WORK ITEM
When you retype the data, keep every line exactly as it appears.

SUPPLIED MATERIAL
---------------
First-principles data

1. 5-layer stack of MoS2 in AbA BcB CbC BcB CbC stacking, stacking sequence read from the bottom up, capital letters denote anions: rev-vdW-DF2 (remark: not checked against measurements) in-plane lattice parameter a constrained to the monolayer value 3.163 Å, binding energy per pair of adjacent layers 22.74 meV/Å², potential step ΔV (upper minus lower vacuum) -63.1 mV, out-of-plane 2D polarization (positive upward) -0.559 pC/m
2. 5-monolayer-thick WSe₂ film stacked AbA/BcB/AbA/CaC/AcA from bottom to top, stacking sequence read from the bottom up, capital letters denote anions: r²SCAN+rVV10 in-plane lattice parameter a constrained to the monolayer value 3.303 Å
3. WS₂ (6 ML, layer sequence AbA BcB AbA BcB AbA BcB), stacking sequence read from the bottom up, capital letters denote anions: r²SCAN+rVV10 in-plane lattice parameter a constrained to the monolayer value 3.173 Å, potential step ΔV (upper minus lower vacuum) -52.6 mV, out-of-plane 2D polarization (positive upward) -0.466 pC/m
---------------
ANSWER TO THIS TASK
First-principles data

1. 5-layer stack of MoS2 in AbA BcB CbC BcB CbC stacking, stacking sequence read from the bottom up, capital letters denote anions: rev-vdW-DF2 (remark: not checked against measurements) in-plane lattice parameter a constrained to the monolayer value 3.163 Å, binding energy per pair of adjacent layers 22.74 meV/Å², potential step ΔV (upper minus lower vacuum) -63.1 mV, out-of-plane 2D polarization (positive upward) -0.559 pC/m
2. 5-monolayer-thick WSe₂ film stacked AbA/BcB/AbA/CaC/AcA from bottom to top, stacking sequence read from the bottom up, capital letters denote anions: r²SCAN+rVV10 in-plane lattice parameter a constrained to the monolayer value 3.303 Å
3. WS₂ (6 ML, layer sequence AbA BcB AbA BcB AbA BcB), stacking sequence read from the bottom up, capital letters denote anions: r²SCAN+rVV10 in-plane lattice parameter a constrained to the monolayer value 3.173 Å, potential step ΔV (upper minus lower vacuum) -52.6 mV, out-of-plane 2D polarization (positive upward) -0.466 pC/m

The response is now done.